*TO DO:* Every line below that holds the string "CCSD" should be copied.
--- THE DATA ---
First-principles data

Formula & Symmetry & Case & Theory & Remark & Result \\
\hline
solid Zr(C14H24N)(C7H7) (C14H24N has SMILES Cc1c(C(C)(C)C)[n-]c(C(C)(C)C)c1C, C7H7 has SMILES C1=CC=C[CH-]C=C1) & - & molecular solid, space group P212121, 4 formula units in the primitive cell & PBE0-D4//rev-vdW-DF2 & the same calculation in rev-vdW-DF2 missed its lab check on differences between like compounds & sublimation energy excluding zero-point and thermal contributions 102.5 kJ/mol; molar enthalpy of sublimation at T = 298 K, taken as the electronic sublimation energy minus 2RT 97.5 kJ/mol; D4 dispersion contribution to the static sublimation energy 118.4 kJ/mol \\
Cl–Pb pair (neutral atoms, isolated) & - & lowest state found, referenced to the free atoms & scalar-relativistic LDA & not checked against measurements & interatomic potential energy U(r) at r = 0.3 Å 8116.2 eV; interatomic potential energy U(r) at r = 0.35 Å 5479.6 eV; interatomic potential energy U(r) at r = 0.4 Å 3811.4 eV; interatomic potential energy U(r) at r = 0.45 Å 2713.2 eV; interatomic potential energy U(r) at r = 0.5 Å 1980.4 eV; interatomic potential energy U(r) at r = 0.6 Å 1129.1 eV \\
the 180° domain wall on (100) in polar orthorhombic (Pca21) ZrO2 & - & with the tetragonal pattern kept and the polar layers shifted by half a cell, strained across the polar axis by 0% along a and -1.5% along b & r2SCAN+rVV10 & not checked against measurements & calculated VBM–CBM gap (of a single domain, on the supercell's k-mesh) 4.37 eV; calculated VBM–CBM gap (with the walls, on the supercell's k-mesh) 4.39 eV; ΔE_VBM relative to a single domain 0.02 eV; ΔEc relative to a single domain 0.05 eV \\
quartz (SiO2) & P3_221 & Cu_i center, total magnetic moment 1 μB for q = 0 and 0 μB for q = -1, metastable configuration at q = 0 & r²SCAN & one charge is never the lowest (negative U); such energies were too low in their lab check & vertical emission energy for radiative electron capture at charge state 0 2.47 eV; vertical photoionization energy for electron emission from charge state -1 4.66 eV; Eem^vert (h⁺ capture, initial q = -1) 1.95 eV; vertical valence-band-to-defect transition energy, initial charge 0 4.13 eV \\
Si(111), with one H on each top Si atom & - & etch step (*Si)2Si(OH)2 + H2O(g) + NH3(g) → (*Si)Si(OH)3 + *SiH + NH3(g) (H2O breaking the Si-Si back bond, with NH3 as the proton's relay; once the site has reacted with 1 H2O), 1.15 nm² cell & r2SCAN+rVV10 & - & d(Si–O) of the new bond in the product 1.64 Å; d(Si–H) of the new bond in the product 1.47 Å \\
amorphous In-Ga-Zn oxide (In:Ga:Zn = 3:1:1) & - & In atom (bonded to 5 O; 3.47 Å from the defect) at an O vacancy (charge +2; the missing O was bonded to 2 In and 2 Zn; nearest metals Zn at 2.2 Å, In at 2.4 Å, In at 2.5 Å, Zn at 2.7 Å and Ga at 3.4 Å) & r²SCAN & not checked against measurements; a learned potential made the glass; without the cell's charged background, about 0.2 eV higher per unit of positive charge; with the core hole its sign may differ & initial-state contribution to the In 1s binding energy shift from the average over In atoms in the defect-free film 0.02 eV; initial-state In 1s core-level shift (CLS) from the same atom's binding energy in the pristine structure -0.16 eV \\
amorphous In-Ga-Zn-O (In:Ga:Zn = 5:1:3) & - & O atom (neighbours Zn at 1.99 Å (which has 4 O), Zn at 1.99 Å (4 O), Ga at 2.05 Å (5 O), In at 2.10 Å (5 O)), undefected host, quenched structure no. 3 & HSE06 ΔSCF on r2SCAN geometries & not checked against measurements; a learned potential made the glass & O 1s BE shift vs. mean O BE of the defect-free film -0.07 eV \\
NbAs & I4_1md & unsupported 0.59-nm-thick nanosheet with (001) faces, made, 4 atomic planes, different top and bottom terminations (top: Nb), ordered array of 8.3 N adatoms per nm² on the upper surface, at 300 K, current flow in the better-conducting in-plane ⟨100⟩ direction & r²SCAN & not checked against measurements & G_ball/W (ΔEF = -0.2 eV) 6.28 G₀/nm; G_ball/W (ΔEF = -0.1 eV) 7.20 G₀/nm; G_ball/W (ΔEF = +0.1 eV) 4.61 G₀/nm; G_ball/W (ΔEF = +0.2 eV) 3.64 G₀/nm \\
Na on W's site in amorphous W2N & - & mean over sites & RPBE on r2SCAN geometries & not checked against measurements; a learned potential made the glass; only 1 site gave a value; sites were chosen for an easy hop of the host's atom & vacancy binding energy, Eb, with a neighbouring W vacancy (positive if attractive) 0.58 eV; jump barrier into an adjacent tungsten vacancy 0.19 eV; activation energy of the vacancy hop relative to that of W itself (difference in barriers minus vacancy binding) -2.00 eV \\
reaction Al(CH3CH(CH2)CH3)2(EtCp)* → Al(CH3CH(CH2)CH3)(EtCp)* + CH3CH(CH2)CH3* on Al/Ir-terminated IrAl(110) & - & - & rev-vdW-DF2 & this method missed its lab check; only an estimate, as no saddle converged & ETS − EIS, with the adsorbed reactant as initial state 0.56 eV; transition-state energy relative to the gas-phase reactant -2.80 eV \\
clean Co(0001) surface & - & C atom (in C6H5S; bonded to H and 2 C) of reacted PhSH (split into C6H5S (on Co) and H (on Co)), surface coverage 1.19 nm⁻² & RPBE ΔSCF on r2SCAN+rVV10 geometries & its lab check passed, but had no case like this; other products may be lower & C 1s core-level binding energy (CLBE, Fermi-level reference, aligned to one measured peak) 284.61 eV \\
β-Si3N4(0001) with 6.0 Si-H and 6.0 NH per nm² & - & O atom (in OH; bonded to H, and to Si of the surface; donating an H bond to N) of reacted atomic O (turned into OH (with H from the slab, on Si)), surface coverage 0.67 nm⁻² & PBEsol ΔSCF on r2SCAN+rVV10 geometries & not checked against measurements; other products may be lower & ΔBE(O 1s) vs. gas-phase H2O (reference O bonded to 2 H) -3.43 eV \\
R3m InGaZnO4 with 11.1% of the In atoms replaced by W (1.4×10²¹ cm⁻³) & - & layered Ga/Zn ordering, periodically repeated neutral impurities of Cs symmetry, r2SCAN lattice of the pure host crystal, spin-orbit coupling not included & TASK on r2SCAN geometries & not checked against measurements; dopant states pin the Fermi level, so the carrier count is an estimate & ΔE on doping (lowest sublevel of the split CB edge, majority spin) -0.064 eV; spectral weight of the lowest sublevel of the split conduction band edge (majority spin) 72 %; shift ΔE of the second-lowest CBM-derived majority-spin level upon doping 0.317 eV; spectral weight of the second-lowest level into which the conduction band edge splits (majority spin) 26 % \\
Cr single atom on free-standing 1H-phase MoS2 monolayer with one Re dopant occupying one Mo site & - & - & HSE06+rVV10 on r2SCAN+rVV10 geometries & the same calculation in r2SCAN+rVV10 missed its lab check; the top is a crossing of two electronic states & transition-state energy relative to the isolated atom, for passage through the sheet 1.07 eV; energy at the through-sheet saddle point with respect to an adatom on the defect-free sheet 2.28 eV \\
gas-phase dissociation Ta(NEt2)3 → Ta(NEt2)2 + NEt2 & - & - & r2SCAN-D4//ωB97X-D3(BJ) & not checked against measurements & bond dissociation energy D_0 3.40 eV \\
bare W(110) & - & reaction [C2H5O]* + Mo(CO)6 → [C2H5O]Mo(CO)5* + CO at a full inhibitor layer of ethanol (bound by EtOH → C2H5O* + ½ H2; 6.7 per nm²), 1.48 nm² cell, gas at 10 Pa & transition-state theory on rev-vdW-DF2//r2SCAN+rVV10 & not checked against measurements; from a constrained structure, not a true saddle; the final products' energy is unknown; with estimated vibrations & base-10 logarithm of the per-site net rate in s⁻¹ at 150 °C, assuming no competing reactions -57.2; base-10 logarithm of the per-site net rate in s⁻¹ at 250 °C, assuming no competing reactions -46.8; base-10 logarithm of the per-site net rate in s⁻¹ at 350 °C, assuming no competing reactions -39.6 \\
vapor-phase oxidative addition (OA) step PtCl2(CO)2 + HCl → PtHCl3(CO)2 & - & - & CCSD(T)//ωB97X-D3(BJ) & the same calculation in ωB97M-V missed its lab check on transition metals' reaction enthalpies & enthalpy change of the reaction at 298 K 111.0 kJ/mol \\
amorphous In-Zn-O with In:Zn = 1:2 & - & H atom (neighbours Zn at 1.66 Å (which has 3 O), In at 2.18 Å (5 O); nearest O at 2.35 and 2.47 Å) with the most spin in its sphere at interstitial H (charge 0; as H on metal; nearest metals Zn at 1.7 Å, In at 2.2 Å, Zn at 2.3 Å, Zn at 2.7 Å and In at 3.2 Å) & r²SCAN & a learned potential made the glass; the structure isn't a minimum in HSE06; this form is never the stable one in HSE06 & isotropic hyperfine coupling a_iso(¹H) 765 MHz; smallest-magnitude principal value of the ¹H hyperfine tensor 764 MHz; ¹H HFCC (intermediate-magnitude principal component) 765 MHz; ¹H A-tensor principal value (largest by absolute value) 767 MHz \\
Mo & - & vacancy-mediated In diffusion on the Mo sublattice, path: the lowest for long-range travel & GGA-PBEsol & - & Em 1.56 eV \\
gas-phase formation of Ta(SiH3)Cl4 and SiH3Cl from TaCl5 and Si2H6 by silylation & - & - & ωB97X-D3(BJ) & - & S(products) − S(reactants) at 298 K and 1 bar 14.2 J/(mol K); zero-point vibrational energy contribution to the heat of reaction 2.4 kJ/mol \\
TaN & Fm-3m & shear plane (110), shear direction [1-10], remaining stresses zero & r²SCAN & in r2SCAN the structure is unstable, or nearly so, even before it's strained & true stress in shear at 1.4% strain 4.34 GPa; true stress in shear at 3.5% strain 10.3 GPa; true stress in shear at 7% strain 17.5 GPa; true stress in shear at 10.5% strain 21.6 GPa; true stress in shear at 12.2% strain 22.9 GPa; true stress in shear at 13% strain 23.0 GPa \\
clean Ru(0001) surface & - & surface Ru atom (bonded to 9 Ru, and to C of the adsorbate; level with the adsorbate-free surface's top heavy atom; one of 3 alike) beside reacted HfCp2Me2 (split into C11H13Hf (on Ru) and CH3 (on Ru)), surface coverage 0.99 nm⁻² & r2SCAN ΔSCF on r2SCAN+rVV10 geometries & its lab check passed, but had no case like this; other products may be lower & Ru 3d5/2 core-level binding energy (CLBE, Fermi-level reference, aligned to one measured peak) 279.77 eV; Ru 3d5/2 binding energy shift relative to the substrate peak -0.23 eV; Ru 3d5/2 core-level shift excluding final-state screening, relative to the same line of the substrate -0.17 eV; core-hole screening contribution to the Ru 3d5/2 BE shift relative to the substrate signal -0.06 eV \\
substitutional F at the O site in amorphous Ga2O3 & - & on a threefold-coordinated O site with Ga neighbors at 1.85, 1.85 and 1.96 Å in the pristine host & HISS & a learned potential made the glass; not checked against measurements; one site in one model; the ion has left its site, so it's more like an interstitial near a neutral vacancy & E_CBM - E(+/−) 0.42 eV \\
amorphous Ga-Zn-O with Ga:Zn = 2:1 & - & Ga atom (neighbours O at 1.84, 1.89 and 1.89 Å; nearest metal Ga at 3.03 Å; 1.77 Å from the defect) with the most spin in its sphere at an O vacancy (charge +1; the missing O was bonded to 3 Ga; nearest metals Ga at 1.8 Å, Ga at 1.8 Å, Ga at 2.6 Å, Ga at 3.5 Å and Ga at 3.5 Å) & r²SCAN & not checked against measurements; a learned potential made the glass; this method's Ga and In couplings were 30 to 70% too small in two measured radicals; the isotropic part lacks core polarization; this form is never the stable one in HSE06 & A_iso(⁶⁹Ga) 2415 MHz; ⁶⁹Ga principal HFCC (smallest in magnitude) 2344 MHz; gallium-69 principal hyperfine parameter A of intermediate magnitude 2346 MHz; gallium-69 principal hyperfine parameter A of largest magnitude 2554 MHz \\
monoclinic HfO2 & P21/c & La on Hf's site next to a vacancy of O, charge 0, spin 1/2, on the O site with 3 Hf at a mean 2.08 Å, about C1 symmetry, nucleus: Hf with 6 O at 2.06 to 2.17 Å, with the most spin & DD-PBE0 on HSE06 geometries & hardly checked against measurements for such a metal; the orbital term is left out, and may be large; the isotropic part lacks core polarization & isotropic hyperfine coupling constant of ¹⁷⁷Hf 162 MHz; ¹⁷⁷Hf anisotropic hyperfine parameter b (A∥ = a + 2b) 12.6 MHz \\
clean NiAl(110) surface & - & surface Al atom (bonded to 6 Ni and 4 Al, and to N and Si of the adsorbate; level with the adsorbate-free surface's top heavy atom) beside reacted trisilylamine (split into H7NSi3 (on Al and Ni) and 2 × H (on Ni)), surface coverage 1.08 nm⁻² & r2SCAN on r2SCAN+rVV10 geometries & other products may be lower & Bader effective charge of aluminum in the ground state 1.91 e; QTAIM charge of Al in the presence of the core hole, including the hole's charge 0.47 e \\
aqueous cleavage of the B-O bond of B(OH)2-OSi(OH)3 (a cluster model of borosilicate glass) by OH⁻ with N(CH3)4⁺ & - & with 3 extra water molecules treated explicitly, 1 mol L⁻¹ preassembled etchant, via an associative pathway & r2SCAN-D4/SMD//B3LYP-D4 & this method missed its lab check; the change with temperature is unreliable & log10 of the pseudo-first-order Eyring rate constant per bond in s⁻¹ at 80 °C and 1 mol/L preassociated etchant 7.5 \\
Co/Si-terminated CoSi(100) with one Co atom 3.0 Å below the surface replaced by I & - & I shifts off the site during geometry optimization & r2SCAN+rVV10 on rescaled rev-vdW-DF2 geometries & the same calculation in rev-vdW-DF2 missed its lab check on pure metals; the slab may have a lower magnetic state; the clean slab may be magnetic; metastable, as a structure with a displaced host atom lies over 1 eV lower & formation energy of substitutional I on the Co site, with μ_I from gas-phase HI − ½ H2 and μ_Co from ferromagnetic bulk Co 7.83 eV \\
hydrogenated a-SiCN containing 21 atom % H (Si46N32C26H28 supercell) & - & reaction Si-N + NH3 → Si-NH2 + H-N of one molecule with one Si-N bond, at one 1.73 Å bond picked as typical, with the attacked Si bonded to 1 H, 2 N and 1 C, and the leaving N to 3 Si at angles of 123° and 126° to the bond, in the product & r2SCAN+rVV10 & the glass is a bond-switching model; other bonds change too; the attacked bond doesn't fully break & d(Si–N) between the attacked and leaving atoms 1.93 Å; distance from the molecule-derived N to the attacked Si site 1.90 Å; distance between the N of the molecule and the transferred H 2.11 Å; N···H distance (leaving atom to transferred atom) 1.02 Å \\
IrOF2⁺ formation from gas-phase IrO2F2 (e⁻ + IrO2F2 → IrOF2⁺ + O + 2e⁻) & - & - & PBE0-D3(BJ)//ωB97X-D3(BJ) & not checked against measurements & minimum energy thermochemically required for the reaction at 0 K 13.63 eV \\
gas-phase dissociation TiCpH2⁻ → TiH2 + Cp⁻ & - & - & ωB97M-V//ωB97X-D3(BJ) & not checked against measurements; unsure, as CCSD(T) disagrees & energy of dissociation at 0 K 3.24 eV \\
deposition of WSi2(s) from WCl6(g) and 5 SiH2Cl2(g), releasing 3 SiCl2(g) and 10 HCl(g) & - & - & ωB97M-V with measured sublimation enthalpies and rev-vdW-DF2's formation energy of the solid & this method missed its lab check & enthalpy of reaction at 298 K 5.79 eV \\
---
*OUTPUT OF THE EXERCISE:*
vapor-phase oxidative addition (OA) step PtCl2(CO)2 + HCl → PtHCl3(CO)2 & - & - & CCSD(T)//ωB97X-D3(BJ) & the same calculation in ωB97M-V missed its lab check on transition metals' reaction enthalpies & enthalpy change of the reaction at 298 K 111.0 kJ/mol \\
gas-phase dissociation TiCpH2⁻ → TiH2 + Cp⁻ & - & - & ωB97M-V//ωB97X-D3(BJ) & not checked against measurements; unsure, as CCSD(T) disagrees & energy of dissociation at 0 K 3.24 eV \\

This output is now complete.